## Work to complete
Copy the records out again in full, keeping them identical.

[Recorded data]
Simulation summary

formula & space group & measured & method & E$_{f}$ [eV per atom] \\
\hline
Bi2TeSe2 & Pnma & Bi2TeSe2 (R-3m): formation enthalpy -128 kJ/mol, or -0.265 eV/atom & r2SCAN+rVV10 & -0.35 \\
bismuth triazide & P$\bar{1}$ & - & r2SCAN+rVV10 & 0.53 \\
SnVO(PO4) & P-1 & - & r2SCAN+U & -2.30 \\
Ti$_{3}$Mg$_{2}$O$_{8}$ & P6$_{3}$mc & - & DFT-r2SCAN & -3.23 \\
Ru$_{3}$Sc$_{3}$Pa & R3m & - & DFT-r2SCAN & -0.61 \\
chalcopyrite NaPN2 & I-42d & - & DFT-HSE06 & -0.70 \\
O3-NaScO2 & R-3m & - & DFT-r2SCAN & -3.13 \\
Nb$_{3}$Rb$_{2}$Cl$_{9}$ & C2/m & - & r2SCAN+rVV10 & -1.84 \\
Ga$_{3}$Y$_{5}$ & P6$_{3}$/mcm & - & DFT-r2SCAN & -0.58 \\
VZn$_{2}$O$_{4}$ & Imma & - & DFT-r2SCAN & -2.04 \\
PrP3O9·5H2O & P-1 & - & r2SCAN+rVV10 & -1.84 \\
Cu$_{4}$Te$_{5}$S & Pmmn & - & DFT-r2SCAN & -0.02 \\
bismuth scandate & R3c & - & r2SCAN+rVV10 & -2.61 \\
Pd$_{2}$Sr$_{3}$As$_{3}$ & Cmcm & - & DFT-r2SCAN & -1.11 \\
3R-Ni$_{7}$Pr$_{2}$ & - & - & DFT-r2SCAN & -0.24 \\
Tl$_{3}$Pd$_{4}$Sr$_{2}$ & Cmce & - & DFT-r2SCAN & -0.49 \\
Ga$_{6}$Pd$_{4}$Sr & P$\bar{6}$m2 & - & DFT-r2SCAN & -0.61 \\
AuLa & Pnma & - & DFT-r2SCAN & -0.90 \\
Sm2Fe4Co13 & R3m & - & DFT-r2SCAN & -0.07 \\
In$_{5}$Cu$_{2}$Zr$_{4}$ & P2/m & - & DFT-r2SCAN & -0.34 \\
Hf$_{3}$Te & Pm$\bar{3}$m & - & DFT-r2SCAN & -0.16 \\
WC-type ZrSe & P-6m2 & - & DFT-PBEsol & -1.48 \\
SrLi$_{2}$SiS$_{4}$ & I$\bar{4}$2m & - & r2SCAN+rVV10 & -1.59 \\
Zn$_{2}$PtCa & Cmcm & - & DFT-r2SCAN & -0.66 \\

## Solution for this task
Simulation summary

formula & space group & measured & method & E$_{f}$ [eV per atom] \\
\hline
Bi2TeSe2 & Pnma & Bi2TeSe2 (R-3m): formation enthalpy -128 kJ/mol, or -0.265 eV/atom & r2SCAN+rVV10 & -0.35 \\
bismuth triazide & P$\bar{1}$ & - & r2SCAN+rVV10 & 0.53 \\
SnVO(PO4) & P-1 & - & r2SCAN+U & -2.30 \\
Ti$_{3}$Mg$_{2}$O$_{8}$ & P6$_{3}$mc & - & DFT-r2SCAN & -3.23 \\
Ru$_{3}$Sc$_{3}$Pa & R3m & - & DFT-r2SCAN & -0.61 \\
chalcopyrite NaPN2 & I-42d & - & DFT-HSE06 & -0.70 \\
O3-NaScO2 & R-3m & - & DFT-r2SCAN & -3.13 \\
Nb$_{3}$Rb$_{2}$Cl$_{9}$ & C2/m & - & r2SCAN+rVV10 & -1.84 \\
Ga$_{3}$Y$_{5}$ & P6$_{3}$/mcm & - & DFT-r2SCAN & -0.58 \\
VZn$_{2}$O$_{4}$ & Imma & - & DFT-r2SCAN & -2.04 \\
PrP3O9·5H2O & P-1 & - & r2SCAN+rVV10 & -1.84 \\
Cu$_{4}$Te$_{5}$S & Pmmn & - & DFT-r2SCAN & -0.02 \\
bismuth scandate & R3c & - & r2SCAN+rVV10 & -2.61 \\
Pd$_{2}$Sr$_{3}$As$_{3}$ & Cmcm & - & DFT-r2SCAN & -1.11 \\
3R-Ni$_{7}$Pr$_{2}$ & - & - & DFT-r2SCAN & -0.24 \\
Tl$_{3}$Pd$_{4}$Sr$_{2}$ & Cmce & - & DFT-r2SCAN & -0.49 \\
Ga$_{6}$Pd$_{4}$Sr & P$\bar{6}$m2 & - & DFT-r2SCAN & -0.61 \\
AuLa & Pnma & - & DFT-r2SCAN & -0.90 \\
Sm2Fe4Co13 & R3m & - & DFT-r2SCAN & -0.07 \\
In$_{5}$Cu$_{2}$Zr$_{4}$ & P2/m & - & DFT-r2SCAN & -0.34 \\
Hf$_{3}$Te & Pm$\bar{3}$m & - & DFT-r2SCAN & -0.16 \\
WC-type ZrSe & P-6m2 & - & DFT-PBEsol & -1.48 \\
SrLi$_{2}$SiS$_{4}$ & I$\bar{4}$2m & - & r2SCAN+rVV10 & -1.59 \\
Zn$_{2}$PtCa & Cmcm & - & DFT-r2SCAN & -0.66 \\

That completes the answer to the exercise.